__HOW TO COMPLETE THIS TASK__.
The answer must consist of every line in the data that contains "method".

__MATERIAL FOR THE TASK__.

Compound; Space group; Theory; Refractive-index anisotropy at 589 nm
CsO6ScSi2; No. 15; ML-r²SCAN shifted to the HSE06 gap; 0.03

Values estimated by a neural network for materials that may not exist:

With ML-DD-r2SCANH with spin-orbit coupling, we obtain for Bi2Hf31Ti11O88 in P1, #1 an estimated bandgap of 2.8 eV.
With ML-HSE06, we obtain for YbLu2CdGa4Po4 in Pmm2, #25 an estimated bandgap of 0.0 eV.
With ML-G0W0 with spin-orbit coupling, we obtain for La2YLuAt4C2 in P21 an estimated bandgap of 1.6 eV.
With ML-HSE06+D3, we obtain for AgBe2ScTe4 in I-42m, #121 an estimated bandgap of 2.0 eV.
Calculations on Ba6CeAs2Br3 in C2/m, #12 with ML-HSE06 yield an estimated bandgap of 0.0 eV.
With ML-HSE06, we obtain for BeAl2Te4 in P4_2/mbc, #135 an estimated bandgap of 2.0 eV.
With ML-HSE06, we obtain for V5Ga5Al2 in C2/m, #12 an estimated bandgap of 0.0 eV.
Calculations on CaLaMgTaO6 in P2_1, #4 with ML-HSE06 yield an estimated bandgap of 6.0 eV.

{"compound": "Rb2LiInAs2", "space_group": "Ibam", "method": "ML-r²SCAN+rVV10", "shear modulus G [GPa]": 15.6}
{"compound": "MoV7Mn4O28", "space_group": "R3", "method": "ML-r²SCAN", "shear modulus G [GPa]": 37.6}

__ANSWER FOR THIS EXERCISE__.
{"compound": "Rb2LiInAs2", "space_group": "Ibam", "method": "ML-r²SCAN+rVV10", "shear modulus G [GPa]": 15.6}
{"compound": "MoV7Mn4O28", "space_group": "R3", "method": "ML-r²SCAN", "shear modulus G [GPa]": 37.6}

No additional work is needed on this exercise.